> _TASK OBJECTIVE_:
In the records below, find the line that contains "to AMSET 14.1" and the line that contains "volume 24.1 A^3/atom", then retype exactly those two lines and every line between them.

Collected data
────────

conversion of [Pd(H$_2$O)$_4$]²⁺ to [Pd(C$_2$H$_8$N$_2$)(H$_2$O)$_2$]²⁺ in water with uptake of one C$_2$H$_8$N$_2$ and loss of 2 H$_2$O, ligand, in any protonation state: ethylenediamine; DLPNO-CCSD(T)/CBS//B3LYP-D4 plus ωB97M-V/SMD solvation with no outer waters (remark: the same calculation in ωB97M-V/SMD missed its lab check; the method's mean absolute error on like measurements is 9.5 log units); log10 of the binding constant at 25 °C 34.7
aqueous-phase complexation of [TiF$_5$(H$_2$O)]⁻ with F⁻ yielding [TiF$_6$]²⁻ and H$_2$O; PBE0-D3(BJ)/SMD//B3LYP-D4 with 12 explicit outer waters (remark: the same calculation in ωB97M-V/SMD missed its lab check; the method's mean absolute error on like measurements is 2.2 log units); log10 of the binding constant at 25 °C 1.3
the aqueous equilibrium [RhCl(H2O)5]²⁺ + Cl⁻ ⇌ [RhCl2(H2O)4]⁺ + H2O; ωB97M-V/SMD//B3LYP-D4 with 12 explicit outer waters plus a DLPNO-CCSD(T) correction found without them (remark: the same calculation in ωB97M-V/SMD missed its lab check; the method's mean absolute error on like measurements is 2.3 log units); log10 of the binding constant at 25 °C 4.2
reaction of [Ca(H$_2$O)$_9$]²⁺ with C$_2$H$_4$NO$_2$⁻ in water to give [Ca(C$_2$H$_4$NO$_2$)(H$_2$O)$_5$]⁺ and 4 H$_2$O, ligand, in any protonation state: glycinate; ωB97M-V/SMD//B3LYP-D4 with no outer waters (remark: this method missed its lab check; the method's mean absolute error on like measurements is 8.1 log units); log10 of the binding constant at 25 °C 9.7; standard Gibbs energy of reaction at 25 °C -55.6 kJ/mol
reaction of [Cu(H$_2$O)$_6$]²⁺ with CH$_3$S⁻ in water to give [Cu(CH$_3$S)(H$_2$O)$_4$]⁺ and 2 H$_2$O, ligand, in any protonation state: methanethiolate; PBE0-D3(BJ)/SMD//B3LYP-D4 with 12 explicit outer waters (remark: the same calculation in ωB97M-V/SMD missed its lab check; the method's mean absolute error on like measurements is 2.2 log units; a structure keeps a stray imaginary mode); log10 of the binding constant at 25 °C 11.9
[Cu(H$_2$O)$_4$]⁺(aq) + C$_4$H$_{13}$N$_3$(aq) ⇌ [Cu(C$_4$H$_{13}$N$_3$)(H$_2$O)]⁺(aq) + 3 H$_2$O, ligand, in any protonation state: diethylenetriamine; r2SCAN-D4/SMD//B3LYP-D4 with 12 explicit outer waters (remark: the same calculation in ωB97M-V/SMD missed its lab check; the method's mean absolute error on like measurements is 1.9 log units); log10 of the binding constant at 25 °C 10.7
the aqueous equilibrium [Bi(NH3)4(H2O)4]³⁺ + NH3 ⇌ [Bi(NH3)5(H2O)2]³⁺ + 2 H2O; r2SCAN-D4/SMD//B3LYP-D4 with no outer waters (remark: the same calculation in ωB97M-V/SMD missed its lab check; the method's mean absolute error on like measurements is 8.8 log units); log10 of the binding constant at 25 °C 2.3
the aqueous equilibrium [Ca(H2O)9]²⁺ + HO2⁻ ⇌ [Ca(HO2)(H2O)6]⁺ + 3 H2O, ligand, in any protonation state: peroxide; LC-ωPBE-D3(BJ)/SMD//B3LYP-D4 with no outer waters (remark: the same calculation in ωB97M-V/SMD missed its lab check; the method's mean absolute error on like measurements is 8.8 log units); log10 of the binding constant at 25 °C 11.5
the aqueous equilibrium [Mo(H2O)6]³⁺ + NO3⁻ ⇌ [Mo(NO3)(H2O)5]²⁺ + H2O, ligand, in any protonation state: nitrate; r2SCAN-D4/SMD//B3LYP-D4 with no outer waters (remark: the same calculation in ωB97M-V/SMD missed its lab check; the method's mean absolute error on like measurements is 8.8 log units); log10 of the binding constant at 25 °C 5.4
the aqueous equilibrium [Co(C3H4N2)(H2O)5]²⁺ + C3H4N2 ⇌ [Co(C3H4N2)2(H2O)4]²⁺ + H2O, ligand, in any protonation state: imidazole; r2SCAN-D4/SMD//B3LYP-D4 with no outer waters (remark: the same calculation in ωB97M-V/SMD missed its lab check; the method's mean absolute error on like measurements is 8.8 log units); log10 of the binding constant at 25 °C 3.7
aqueous equilibrium [Ba(H2O)9]²⁺ + C2H4O7P2⁴⁻ ⇌ [Ba(C2H4O7P2)(H2O)4]²⁻ + 5 H2O, ligand, in any protonation state: 1-hydroxyethane-1,1-diphosphonate; PBE0-D3(BJ)/SMD//B3LYP-D4 with 12 explicit outer waters (remark: the same calculation in ωB97M-V/SMD missed its lab check; the method's mean absolute error on like measurements is 2.2 log units); log10 of the binding constant at 25 °C 5.4
the aqueous equilibrium [Y(H2O)8]³⁺ + C6H4O2²⁻ ⇌ [Y(C6H4O2)(H2O)7]⁺ + H2O, ligand, in any protonation state: catecholate; r2SCAN-D4/SMD//B3LYP-D4 with no outer waters (remark: the same calculation in ωB97M-V/SMD missed its lab check; the method's mean absolute error on like measurements is 8.8 log units); log10 of the binding constant at 25 °C 24.1
aqueous complexation reaction [VO(H$_2$O)$_5$]2+ + NH$_3$ = [VO(NH$_3$)(H$_2$O)$_4$]2+ + H$_2$O; PBE0-D3(BJ)/SMD//B3LYP-D4 with 12 explicit outer waters (remark: the same calculation in ωB97M-V/SMD missed its lab check; the method's mean absolute error on like measurements is 2.2 log units; a structure keeps a stray imaginary mode); log10 of the binding constant at 25 °C 5.9
reaction [Cr(H$_2$O)$_6$]³⁺ + C$_6$H$_4$N$_3$⁻ ⇌ [Cr(C$_6$H$_5$N$_3$)(OH)(H$_2$O)$_4$]²⁺ + H$_2$O in aqueous solution, ligand, in any protonation state: benzotriazole; ωB97M-V/SMD//B3LYP-D4 with no outer waters (remark: this method missed its lab check; the method's mean absolute error on like measurements is 8.1 log units); log10 of the binding constant at 25 °C 17.3; standard Gibbs energy of reaction at 25 °C -98.7 kJ/mol
H$_2$O/Cl⁻ ligand exchange in water ([InCl$_5$(H$_2$O)]²⁻ → [InCl$_6$]³⁻); r2SCAN-D4/SMD//B3LYP-D4 with no outer waters (remark: the same calculation in ωB97M-V/SMD missed its lab check; the method's mean absolute error on like measurements is 8.8 log units); log10 of the binding constant at 25 °C -1.3
aqueous equilibrium [FeCl4]⁻ + Cl⁻ + H2O ⇌ [FeCl5(H2O)]²⁻; r2SCAN-D4/SMD//B3LYP-D4 with no outer waters (remark: the same calculation in ωB97M-V/SMD missed its lab check; the method's mean absolute error on like measurements is 8.8 log units); log10 of the binding constant at 25 °C -7.0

Computed values

- rhombohedral KRb2TlCl6 (space group R-3): evGW@r²SCAN calculated lowest direct bandgap 6.055 eV
- orthorhombic HfCuGaAl (space group Pmmm): PET-MAD-S 1.6 (machine-learned potential) (remark: without LO-TO splitting) highest Γ-point phonon frequency 325 cm^-1
- Ta10NiPt (space group C2/m): MACE-MPA-0 (machine-learned potential) volume per atom 17.4 Å3/atom
- cubic Zr6AuSn (space group Pm-3): optB88-vdW density of states within about 0.4 eV of the Fermi energy 0.854 states/eV per atom
- orthorhombic CoPtAl2 (space group Pmc2_1): DFT (r2SCAN) (remark: doubtful: the cell's symmetry or starting geometry may have kept it from a lower structure) ΔHf -0.57 eV per atom
- rhombohedral BaAuZn2 (space group R-3m): hybrid DFT (HSE06) minimum optical phonon frequency ω_min at the Γ point (imaginary modes negative) 19.61 cm^-1
- rhombohedral CrCu3TeSe3 (space group R3m): hybrid DFT (HSE06) calculated bandgap energy 0.00 eV
- orthorhombic CaLaPt4 (space group Immm): r²SCAN+SOC ΔHf -0.95 eV per atom
- B4 MgO: hybrid DFT (HSE06) calculated lowest direct bandgap 5.170 eV [observed: MgO (Fm-3m): band gap 7.7 eV (approximate)]
- magnesite (MgCO3) (space group R-3c), -1.5% uniaxial strain along [1-100]: DFT (r2SCAN) calculated bandgap energy 5.70 eV
- tetragonal K2TlTaSe4 (space group I-42m), biaxial ε∥ = -2.4%, (001) plane: ωB97X calculated lowest direct bandgap 7.341 eV
- trigonal Mo3AlCN (space group P-3m1): hybrid DFT (HSE06) density of states within about 0.4 eV of the Fermi energy 0.582 states/eV per atom
- SnSi3 (space group Cm): GFN1-xTB (tight binding) volume per atom 24.1 Å3/atom
- Pd3Cu5 (space group Cmmm), +0.8% uniaxial strain along [001]: HSEsol (remark: doubtful: it relaxed to a cell whose proportions differ from the given one's by over 8%) calculated bandgap energy 0.00 eV
- monoclinic Cd3AsBr2Cl (space group Pm): TASK directional harmonic mean hole mass ⟨1/mh*⟩⁻¹ 0.354 mₑ
- orthorhombic K2Au2Se3S (space group Amm2): DFT (PBEsol) polycrystalline shear wave velocity 1.405 km/s, Debye temperature from elastic wave velocities 157.0 K
- CoBiTe (space group Pmn21): mBEEF volume per atom 21.6 Å3/atom
- rhombohedral ordered ZnS0.5Te0.5 (space group R3m), +5.4% shear, axes [0001] and [1-100]: hybrid DFT (HSE06) (remark: without LO-TO splitting) highest Γ-point phonon frequency 324 cm^-1
- cubic TiV2 (space group Fd-3m): DFT (PBEsol) minimum optical phonon frequency ω_min at the Γ point (imaginary modes negative) -121.7 cm^-1
- orthorhombic CuGeO3, under uniaxial strain of -0.5% in the [010] direction: DFT (r2SCAN) (remark: not the ground state) largest single-site spin moment (m_max) 0.687 Bohr magnetons
- trigonal Ga3Al2BAs6 (space group P3m1), biaxial ε∥ = +1.6%, (0001) plane: PET-OMAD-S (machine-learned potential) energy relative to the unstrained structure 5.101 meV atom⁻¹, ⟨σ∥⟩ (tension positive) 2.346 GPa
- LiZrIrSi (space group F-43m): DD-PBE0 calculated bandgap energy 1.76 eV
- D022 TaAl3, biaxial ε∥ = -1%, (001) plane: hybrid DFT (HSE06) density of states within about 0.2 eV of the Fermi energy 0.108 states/eV per atom, energy relative to the unstrained structure 3.535 meV atom⁻¹, ⟨σ∥⟩ (tension positive) -3.699 GPa
- rhombohedral KCaBr3 (space group R-3): PET-OMat-S (machine-learned potential) ΔHf -2.08 eV per atom
- YNiSi2 (space group R-3m): DFT (PBEsol) ab-plane ρ × λ 13.96 10⁻¹⁶ Ω m², c-axis resistivity–mean free path product 16.30 10⁻¹⁶ Ω m²
- Ti2IrNi3 (space group R-3m): DFT (r2SCAN) density of states within about 0.2 eV of the Fermi energy 1.112 states/eV per atom, ρ0λ averaged over transport directions 11.82 10⁻¹⁶ Ω m², ab-plane ρ × λ 12.67 10⁻¹⁶ Ω m², c-axis resistivity–mean free path product 10.41 10⁻¹⁶ Ω m²
- rhombohedral CsKS (space group R-3m): DFT (r2SCAN) (remark: doubtful) directional harmonic mean hole mass ⟨1/mh*⟩⁻¹ 3.356 mₑ
- trigonal Li3CeBi2 (space group P-3m1), biaxial ε∥ = -0.75%, (10-10) plane: r²SCAN+SOC largest single-site spin moment (m_max) 1.012 Bohr magnetons, magnitude of the largest atomic orbital magnetic moment 0.226 Bohr magnetons
- monoclinic RbSiH2 (space group C2), biaxial ε∥ = +2%, (100) plane: DFT (r2SCAN) minimum optical phonon frequency ω_min at the Γ point (imaginary modes negative) 54.43 cm^-1, ε∞ (isotropic average) 3.140, n_avg (long-wavelength limit, mean over directions) 1.772
- monoclinic RbAlTe2 (space group C2/c): vdW-DF3-opt1 (remark: doubtful: it includes the strain energy of another functional's geometry) ΔHf -0.80 eV per atom
- cubic IrPdCuGa (space group F-43m): HSEsol+SOC calculated bandgap energy 0.00 eV
- tetragonal Zr4Ru (space group I4/m): DFT (r2SCAN) density of states within about 0.2 eV of the Fermi energy 1.054 states/eV per atom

Computed values

formula	space group	case	observed	method	remark	result
ReNaP₂	P6₃/mmc	-	-	r2SCAN+rVV10 with independent particles and G0W0's gap, at long wavelengths	-	long-wavelength birefringence in the independent-particle approximation 0.828; long-wavelength refractive index (IPA) 3.62
AlBa₄Si₃	Cm	-	-	r²SCAN	-	heat of formation -0.46 eV per atom
Cs₂TeS₂	Imm2	-	-	r²SCAN	-	crystallographic density Dx 4.11 g/cm^3; energy above the lowest-energy combination of other phases 30 meV atom⁻¹; E_coh per atom 2.89 eV per atom
Pt₃Tc₂B₂	P-3m1	-	-	PBEsol	-	crystallographic density Dx 15.54 g/cm^3; density of states at the Fermi level 0.96 per eV per atom
CdCN2	R-3m	-	-	HSE06 with spin-orbit coupling	-	difference between the direct and fundamental band gaps (HSE06+SOC) 0.05 eV; HSE06 energy gap without minus with spin-orbit interaction 0.00 eV
ordered LiRhSe₁.₅S₀.₅	P3m1	temperature: 300, bands: hse06, carriers: holes, doping: 19	-	perturbation theory (r2SCAN)	-	electronic relative permittivity εel provided to AMSET 14.1
α-SnSe	Pnma	-	hole mass 0.15 m_e (orthorhombic, distorted NaCl)	r2SCAN+rVV10	-	effective hole mass mh* along the direction of largest mass 0.72 m_e; separation ΔE between the top valence band and the next lower band at the hole band edge 0.66 eV; smallest splitting between the lowest and next conduction bands near the conduction band minimum 0.00 eV; smallest energy separation to the next band among states near the valence band maximum 0.41 eV; conduction-band effective mass in the lightest intralayer direction 0.12 m_e; intralayer anisotropy factor of me* (largest/smallest) 1.6
PbSb₂S₄	R-3m	-	-	r²SCAN	-	electron effective mass 0.27 m_e
TaTiScO₆	C2/m	-	-	PBEsol, of the electrons alone, at long wavelengths	-	optical refractive index 2.453; birefringence 0.176
NiGeS	Pmn2₁	-	-	r²SCAN	-	crystallographic density Dx 5.98 g/cm^3; energy above the lowest-energy combination of other phases -59 meV atom⁻¹; E_coh per atom 4.25 eV per atom; density of states at the Fermi level 0.10 per eV per atom
Cd₂AgPd	Fm-3m	-	-	PBEsol	-	mean atomic volume 17.2 A^3/atom
ordered Rb₀.₅Na₀.₅As	C222₁	-	-	r2SCAN+rVV10	-	crystallographic density Dx 3.54 g/cm^3; E_coh per atom 2.56 eV per atom
Mo₃HgTe₂Se₄	P-6m2	-	-	r2SCAN+rVV10	-	mean atomic volume 24.1 A^3/atom
Na₃BP₂	C2/m	-	-	a fit to the RPA's screening (on r2SCAN's bands)	-	screening parameter 1.09 Å⁻¹
ZrOS	P2₁3	-	-	r2SCAN+rVV10	-	heat of formation -2.84 eV per atom
TlPaO4	P4/nbm	-	-	PBEsol	without LO-TO splitting	ω_max(Γ) 613 1/cm
BaAcNi3As3O	P4/nmm	-	-	r²SCAN	-	transport spin polarization (negative if minority spins dominate) 0.0 %; lowest intraband plasma frequency over all polarization directions 0.38 eV; free-carrier plasma frequency along the direction where it is highest 4.82 eV; resistivity–MFP product 15.1 10⁻¹⁶ Ω m²; (ρλ)_min (best transport axis) 10.1 10⁻¹⁶ Ω m²; √⟨v_F²⟩ 4.60 10⁵ m/s
LiCH₃S	P2₁/m	-	-	r2SCAN+D4	-	mean atomic volume 13.3 A^3/atom
Tm₃Li₂PS₄	R3m	temperature: 300	-	r²SCAN	-	largest eigenvalue of κ_lat (r2SCAN, phonon BTE, T = 300 K) 8.26 W/m-K; direction-averaged phonon thermal conductivity of the isotopically pure crystal at 300 K from the Boltzmann transport equation with r2SCAN 6.22 W/m-K; 4-phonon to total scattering rate ratio for heat-carrying modes (phonon BTE, r2SCAN, 300 K) 8 %; phonon MFP at 50% of cumulative κL at 300 K from the Boltzmann transport equation with r2SCAN 48.6 nm
TlNaO	P2₁/m	-	-	r²SCAN	-	r2SCAN electronic dielectric constant 5.45
ZnSi₃P₄	P2/m	-	-	r2SCAN+rVV10	-	heat of formation -0.18 eV per atom
GaHgCa₂	Fm-3m	-	-	r²SCAN	-	net spin moment 0.00 μB/atom
PdSi₅P₄	I-4	-	-	r2SCAN+rVV10	-	low-frequency dielectric constant 17.9
GaScZnO₄	R3m	temperature: 300, carriers: electrons, doping: 19	-	AMSET in r2SCAN	-	μe (AMSET, 300 K) 149 cm² V⁻¹ s⁻¹; Seebeck coefficient calculated with AMSET at 300 K and an electron concentration of 10¹⁹ cm⁻³ -138 μV/K; peak n-type thermoelectric power factor S²σ at 300 K from AMSET 3.7 μW/(cm K²)
AlSiTe₃	R-3	-	-	r2SCAN with independent particles and r2SCAN's gap	-	electronic contribution to the relative permittivity at the independent-particle level 9.85; polarization-dependent absorption edge shift 0.17 eV
ScSO₄Cl	P4/nmm	-	-	the Bethe-Salpeter equation (on r2SCAN's bands)	-	total oscillator strength per unit volume of the lowest-energy bright exciton 3.06 per nm³; energy of the lowest singlet exciton relative to the lowest triplet 132.8 meV; oscillator strength of the first bright exciton along its strongest polarization direction 9.2 per nm³; Eb^BSE (lowest singlet exciton) 1.597 eV; E(first bright exciton) − E(S1) 176 meV; energy of the first non-dark singlet exciton relative to the lowest singlet 176 meV
MnK₂Cl₆	Fm-3m	-	density 2.56 g/cm³ (K2PtCl6 type, powder, X-ray density)	r2SCAN+rVV10	-	crystallographic density Dx 2.63 g/cm^3; energy above the lowest-energy combination of other phases -86 meV atom⁻¹; E_coh per atom 3.25 eV per atom
BaZn2Si2	I4/mmm	-	-	r²SCAN	-	crystallographic density Dx 5.27 g/cm^3; energy above the lowest-energy combination of other phases -15 meV atom⁻¹; E_coh per atom 3.22 eV per atom; density of states at the Fermi level 0.16 per eV per atom
Y₂GeBr₂	R-3m	-	-	r2SCAN+D4	-	net spin moment 0.00 μB/atom
MoNbN	P4/nmm	-	-	r²SCAN	-	resistivity ρ at 300 K 13.7 μΩ cm
InPd₅Si	P4/mmm	-	-	r²SCAN	-	line resistivity at 8 nm linewidth and 300 K (square cross-section, r2SCAN) 20.4 μΩ cm
Na₂P₂O₃S₃	P1	-	-	HSE06	-	theoretical band gap 5.27 eV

────────

> _TASK SOLUTION_:
ordered LiRhSe₁.₅S₀.₅	P3m1	temperature: 300, bands: hse06, carriers: holes, doping: 19	-	perturbation theory (r2SCAN)	-	electronic relative permittivity εel provided to AMSET 14.1
α-SnSe	Pnma	-	hole mass 0.15 m_e (orthorhombic, distorted NaCl)	r2SCAN+rVV10	-	effective hole mass mh* along the direction of largest mass 0.72 m_e; separation ΔE between the top valence band and the next lower band at the hole band edge 0.66 eV; smallest splitting between the lowest and next conduction bands near the conduction band minimum 0.00 eV; smallest energy separation to the next band among states near the valence band maximum 0.41 eV; conduction-band effective mass in the lightest intralayer direction 0.12 m_e; intralayer anisotropy factor of me* (largest/smallest) 1.6
PbSb₂S₄	R-3m	-	-	r²SCAN	-	electron effective mass 0.27 m_e
TaTiScO₆	C2/m	-	-	PBEsol, of the electrons alone, at long wavelengths	-	optical refractive index 2.453; birefringence 0.176
NiGeS	Pmn2₁	-	-	r²SCAN	-	crystallographic density Dx 5.98 g/cm^3; energy above the lowest-energy combination of other phases -59 meV atom⁻¹; E_coh per atom 4.25 eV per atom; density of states at the Fermi level 0.10 per eV per atom
Cd₂AgPd	Fm-3m	-	-	PBEsol	-	mean atomic volume 17.2 A^3/atom
ordered Rb₀.₅Na₀.₅As	C222₁	-	-	r2SCAN+rVV10	-	crystallographic density Dx 3.54 g/cm^3; E_coh per atom 2.56 eV per atom
Mo₃HgTe₂Se₄	P-6m2	-	-	r2SCAN+rVV10	-	mean atomic volume 24.1 A^3/atom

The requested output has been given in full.